--- Description of the task ---
For every line in the records below that holds "rows", make a copy.

--- Extracted data ---
First-principles data

| Compound | Symmetry | Case | Functional | Remark | Result | observed |
|---|---|---|---|---|---|---|
| Ge(100)-(2×1), with one OH and one H on each dimer, and every OH on the same side of the row | - | band of the wag of CH2 bonded to C and N (mixed with the umbrella of CH3 bonded to C; 3 modes per cell) at the reacting site after the step O-H* + Hf(NEtMe)4 → O-Hf(NEtMe)3* + HNEtMe, 1.3 nm² cell | r²SCAN+rVV10 | the product may have lower forms | intensity-weighted average harmonic wavenumber 1370 1/cm; harmonic wavenumber with deuterium substituted for hydrogen 1064 1/cm | - |
| an adlayer of CHC on Si-terminated TaSi2(10-12) | - | 1.53 nm² cell | rev-vdW-DF2 | the surface itself rearranges; lies above a mixture of thinner and denser layers in rev-vdW-DF2 | work function at an adsorbate density of 7.9 nm⁻² 3.77 eV; mean Bader partial charge summed over each adsorbate, at 7.9 adsorbates per square nanometer -1.90 e; work function at an adsorbate density of 9.8 nm⁻² 3.76 eV; mean Bader partial charge summed over each adsorbate, at 9.8 adsorbates per square nanometer -1.76 e; work function at an adsorbate density of 10.5 nm⁻² 3.61 eV; mean Bader partial charge summed over each adsorbate, at 10.5 adsorbates per square nanometer -1.70 e | - |
| a shorted capacitor of polar (Pca21) Hf0.5Zr0.5O2 (001) between W(110) electrodes | - | 8 cation planes thick, ordered alloy, bcc W strained to fit the film, abrupt single-domain model, polarization counted from cubic fluorite, with 1/2 O added and 1/2 H added for each outermost cation at its top interface, polarized away from the top interface | r²SCAN+rVV10 | not checked against measurements | zero-field surface-normal polarization of the local structure at mid-thickness (cubic fluorite taken as P = 0) 58.4 μC/cm2; electric displacement field at the center of the film 58.9 μC/cm2; out-of-plane lattice strain in the center of the film relative to bulk under the same in-plane strain -0.2 %; average out-of-plane polar off-centering of cations relative to anions in the bulk 0.29 Å | - |
| isolated Cu adatom on Ru(0001) whose top layer contains Ir at a fraction of 1/4 | - | - | r²SCAN+rVV10 | the added element's arrangement is assumed | distance to the closest Ru atom at the transition state for the easiest surface hop 2.43 Å; elevation above the unadsorbed surface's outermost atom at the activated state of the easiest hop 1.94 Å; net Bader charge at the saddle point of the lowest-energy hopping path 0.12 e; magnitude of the Hirshfeld atomic spin population N↑ − N↓ of the adatom at the easiest hop's saddle point 0.00 μ_B | - |
| AlMe3 adsorbed on α-quartz SiO2(10-10) with 7.6 vicinal silanols per nm² | - | coverage 0.76 per nm², intact | RPBE-D3//r²SCAN+rVV10 | the same calculation in r2SCAN+rVV10 missed its lab check | adsorption energy referenced to half a gas-phase Al2Me6 dimer -0.44 eV | - |
| zinc monoxide | P63mc | (0001) intrinsic stacking fault with ...ABABCBCB... stacking, under 3% tensile strain along the plane's normal, counting the work against that constant stress | r2SCAN meta-GGA | - | dilatation normal to the fault plane 0.01 Å; −eΔφ across the fault, going toward the cation face (φ = electrostatic potential) -0.059 eV | - |
| bare a-InGaZnO4 slab | - | etch step *Zn + *OH + HCl(g) → *Zn-Cl + H2O(g) (HCl turning OH into H2O, with its Cl going to Zn; once the site has reacted with 1 HCl), 1.16 nm² cell | rev-vdW-DF2//r²SCAN+rVV10 | not checked against measurements; one patch of a glass that a learned potential made | reaction energy at infinite separation of both reactants and products 0.39 eV | - |
| L12 Al3Sc(111)/L12 Al3Sc(111) interface with 11.5 × 10¹⁴ C atoms/cm² | - | listed from the bottom up, close-packed rows parallel, the two leads aligned | PBEsol + Landauer transport | the same calculation in r2SCAN missed its lab check on sharp joins of pure metals; an idealized interface | ASR (area-specific resistance) 2.84 fΩ m²; mean electron reflection probability 60.6 %; G/A (Landauer) 0.2132 ×10¹⁵ S/m² | - |
| tetragonal (P42/nmc) Hf0.5Zr0.5O2 with Ge on 6.25% of the cation sites | - | clamped to the polar phase's (111) plane at +2% biaxial strain, in its own lowest orientation, one quasi-random Hf15Zr15Ge2O64 cell | r2SCAN meta-GGA | not checked against measurements; the tetragonal cell is distorted, and is tetragonal only on average | smallest pseudocubic lattice constant 5.069 Å; intermediate edge length of the pseudocubic cell 5.131 Å; largest pseudocubic lattice parameter 5.253 Å | - |
| HI on Al-terminated θ-CuAl2(001) with 10.9 preadsorbed F atoms per nm² | - | 1.46 nm² cell | rev-vdW-DF2 | the surface itself rearranges; the layer rearranges into a lower form than its reference; the search may have missed a lower arrangement of the layer; may include a further rebuilding of the surface | adsorption-induced work function change 0.26 eV; highest adsorbate normal-mode frequency (harmonic approximation) 2088 1/cm | - |
| amorphous HfO2 with 6.7 OH per nm² | - | reaction MoCl5 → MoCl4* + Cl* at a full inhibitor layer of butylphosphonic acid (bound by BuPO3H2 + OH* → PC4H10O3* + H2O; 3.3 per nm²), 1.19 nm² cell | r²SCAN+rVV10 | not checked against measurements; one patch of a glass that a learned potential made | ΔE_rxn (separated reactants → adsorbed products) -0.35 eV | - |
| IrO2 | P42/mnm | W migration by the vacancy mechanism, on Ir's site, paired with a vacancy of Ir, rich limits set by the pure elements or spontaneous vacancies, ignoring other compounds | optB86b-vdW on r²SCAN geometries | the same calculation in r2SCAN missed its lab check; a lower path may be missing; diffusion in real samples may be far faster | activation energy for diffusion including vacancy formation in the iridium-rich limit 6.52 eV; activation energy for diffusion including vacancy formation in the oxygen-rich limit 3.68 eV | - |
| rupture of the Si–N linkage upon H2PO4⁻ attack on Si(NH2)3–NHSiH3 (a molecular model of silicon nitride) in aqueous media | - | 3 further explicit waters, etchant at 1 mol/L, associative path | ωB97M-V/C-PCM//B3LYP-D4 | this method missed its lab check | product-complex free energy at 25 °C, referenced to the free reactants -17.9 kJ/mol | - |
| nickel monoaluminide | Pm-3m | stoichiometric crystal | r²SCAN + transition-state theory with r²SCAN vibrations | this method missed its lab check on diffusion in compounds; a lower path may exist | activation energy for net-transport (non-tracer) diffusion of whole formula units at 300 °C 3.46 eV; log10 of the mass-transport (not tracer) diffusion coefficient of whole formula units in cm²/s at 100 °C -47.1; log10 of the mass-transport (not tracer) diffusion coefficient of whole formula units in cm²/s at 300 °C -30.7; log10 of the mass-transport (not tracer) diffusion coefficient of whole formula units in cm²/s at 400 °C -26.2; pre-exponential term in the Arrhenius fit of the net-transport diffusivity of entire formula units (not a tracer diffusivity) 0.5 cm²/s; activation volume for net-transport (non-tracer) diffusion of whole formula units 1.12 atomic volumes | - |
| HfSiO4 | I41/amd | interstitial F | DD-RSH-CAM | a lower state may be missing; the guest may have taken a host atom's site; this method missed its lab check | (+3/+2) CTL above the VBM 0.41 eV; (+3/+2) CTL below the CBM 8.45 eV | - |
| La-substituted polar orthorhombic HfO2 with La on 6.25% of cation sites and 1.56% of the O sites vacant to compensate it | - | (001) film at +1% biaxial strain, one quasi-random Hf30La2O63 cell | DFT (PBEsol) | not checked against measurements | cell length a 5.312 Å; cell parameter b 5.094 Å; unit-cell parameter c 5.057 Å | - |
| Zn and Zr co-doped wurtzite GaN (8.33% and 8.33% of cation sites, respectively) | - | stress-free, one quasi-random Ga40Zn4Zr4N48 cell, single domain | DFT-LDA | not checked against measurements | second-order elastic constant C11 329 GPa; second-order elastic constant C12 141 GPa; second-order elastic constant C13 112 GPa; second-order elastic constant C33 338 GPa; second-order elastic constant C44 83 GPa | - |
| metallic silver | Fm-3m | substitutional In-Rh pair (both on Ag sites), 108-site supercell, 2.74 Å apart, on lattice sites 2.90 Å apart, sharing 4 host neighbours | r2SCAN meta-GGA | this method missed its lab check on indium's pairs in Cu and Ag | E_b (positive if bound) 0.213 eV | - |
| the bcc Mo(110) / 7 atomic planes of Ta-terminated WC-type TaN(0001) / bcc Mo(110) junction | - | listed from the bottom up, matched at 15:14:15 surface cells, strained by up to 0.9%, close-packed rows parallel | r²SCAN + Landauer transport | this method missed its lab check on sharp joins of pure metals; an idealized interface | ASR (area-specific resistance) 41.6 fΩ m²; mean electron reflection probability 98.0 %; G/A (Landauer) 0.02353 ×10¹⁵ S/m² | - |
| step NbCl2* + H* → NbCl* + HCl* on NbSi2(10-12) with Si termination | - | - | rev-vdW-DF2 | - | Nb–Cl distance in the transition state, breaking bond 3.30 Å; Cl-H bond length in the transition state (forming bond) 1.43 Å; magnitude of the TS imaginary frequency with the slab atoms held fixed 116 1/cm; net charge on the adsorbate at the saddle point (Bader partitioning) 0.32 e; zero-point vibrational energy correction to the forward reaction barrier -0.07 eV | - |
| the gas-phase dissociative electron attachment e⁻ + SiMe3Cl → SiMe3 + Cl⁻ | - | - | PBE0-D3(BJ)//ωB97X-D3(BJ) | not checked against measurements | thermochemical threshold E_th(0 K) 1.43 eV | - |
| TiSi2 | Fddd | (111) surface, outer planes as cut: Si/Ti/Ti/Si at depths of 0.0/0.3/1.3/1.6 Å, axes: 4.8 × 8.3 × 8.5 Å | rev-vdW-DF2 | not checked against measurements | surface energy per unit area (at mid-range chemical potentials) 2.27 J/m2; surface energy per unit area (Si-poor limit) 2.24 J/m2; surface energy per unit area (Si-rich limit) 2.30 J/m2 | - |
| interstitial B at the coincidence interface of tetragonal MoSi2(110) with β-Si3N4(0001) | - | most stable site, one solute atom per 0.53 nm², matched at 3:1 surface cells, rotated by 29.9°, Si3N4 strained by 3.1% and 2.8% | r2SCAN meta-GGA | an idealized interface, with no sites tried inside the Si3N4 | distance from the B solute to the nearest N atom 1.37 Å; B solute charge from Bader analysis 0.50 e; B solute Voronoi volume 11.5 Å³ | - |
| polar o-HfO2 with 6.25% of the cations replaced by Y, placed by filling adjacent cation planes normal to its b axis in turn, and 1.56% of the O sites vacant for compensation | - | stress-free, Hf30Y2O63 cell, uniform polarization reversal with the polar and spacer layers swapping roles | r²SCAN+rVV10 | not checked against measurements; another path to the same state is lower | ferroelectric switching barrier 101.8 meV per formula unit | - |
| the gas-phase dissociative ionization e⁻ + GaBr3(py) → GaBr2(py) + Br⁺ + 2 e⁻ | - | py: pyridine | PBE0-D3(BJ)//ωB97X-D3(BJ) | not checked against measurements | thermochemical threshold E_th(0 K) 15.55 eV | - |
| gas-phase dissociation WOCl4(NCMe)⁺ → WOCl4 + MeCN⁺ | - | NCMe: acetonitrile | ωB97M-V//ωB97X-D3(BJ) | not checked against measurements | D(0 K) 3.03 eV | - |
| BaNb4O6 | P4/mmm | - | r2SCAN meta-GGA | - | cell length a 4.192 Å; c-axis length 8.215 Å | a = 4.182, c = 8.213 Å (X-ray diffraction) |
| gas-phase reaction Al(acac)(CH3)2 → Al(CH3C(O)CHC(CH2)O)(CH3) + CH4 | - | acac: acetylacetonate | CCSD(T)//PBE0-D3(BJ) | the same calculation in ωB97M-V missed its lab check | heat of reaction, ΔH, at 298 K 83.0 kJ/mol | - |
| antipolar orthorhombic (Pbca) Hf0.5Zr0.5O2 with Si on 9.38% of the cation sites | - | stress-free, one quasi-random Zr15Hf14Si3O64 cell | DFT-LDA | not checked against measurements | relative energy with respect to the ferroelectric Pca2_1 phase 23.6 meV per formula unit | - |
| indium monophosphide | F-43m | in uniaxial strain normal to (110), lateral lattice held | RPBE | - | Cauchy stress at 1.2% tensile strain 1.17 GPa; Cauchy stress at 3% tensile strain 2.79 GPa; Cauchy stress at 6% tensile strain 5.13 GPa; Cauchy stress at 9% tensile strain 7.00 GPa; Cauchy stress at 12% tensile strain 8.43 GPa; Cauchy stress at 15% tensile strain 9.44 GPa | - |
| a-SiN:H with 20 at.% H (Si44N62H26 model) | - | reaction Si-N + H2 → Si-H + H-N of one molecule with one Si-N bond, at one 1.71 Å bond picked as typical, with the attacked Si bonded to 4 N, and the leaving N to 3 Si at angles of 111° and 131° to the bond | r²SCAN+rVV10 | barely checked against measurements; the glass is a bond-switching model; other bonds change too; probably about 0.2 eV too low, to judge by coupled cluster on molecules; the highest of 2 saddles; the attacked bond doesn't fully break | E_TS (vs. free gas + empty glass) 2.44 eV; activation barrier ΔE‡ referenced to the molecule's most stable precursor state at the bond 2.04 eV | - |
| CH2CCHCCH adsorbed on Al/Co-terminated CoAl(110) | - | - | RPBE//rev-vdW-DF2 | the same calculation in rev-vdW-DF2 missed its lab check | E_ad (negative = bound) -3.01 eV; reaction energy of formation from gaseous CH4 and gaseous H2 6.64 eV | - |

--- Answer section ---
| L12 Al3Sc(111)/L12 Al3Sc(111) interface with 11.5 × 10¹⁴ C atoms/cm² | - | listed from the bottom up, close-packed rows parallel, the two leads aligned | PBEsol + Landauer transport | the same calculation in r2SCAN missed its lab check on sharp joins of pure metals; an idealized interface | ASR (area-specific resistance) 2.84 fΩ m²; mean electron reflection probability 60.6 %; G/A (Landauer) 0.2132 ×10¹⁵ S/m² | - |
| the bcc Mo(110) / 7 atomic planes of Ta-terminated WC-type TaN(0001) / bcc Mo(110) junction | - | listed from the bottom up, matched at 15:14:15 surface cells, strained by up to 0.9%, close-packed rows parallel | r²SCAN + Landauer transport | this method missed its lab check on sharp joins of pure metals; an idealized interface | ASR (area-specific resistance) 41.6 fΩ m²; mean electron reflection probability 98.0 %; G/A (Landauer) 0.02353 ×10¹⁵ S/m² | - |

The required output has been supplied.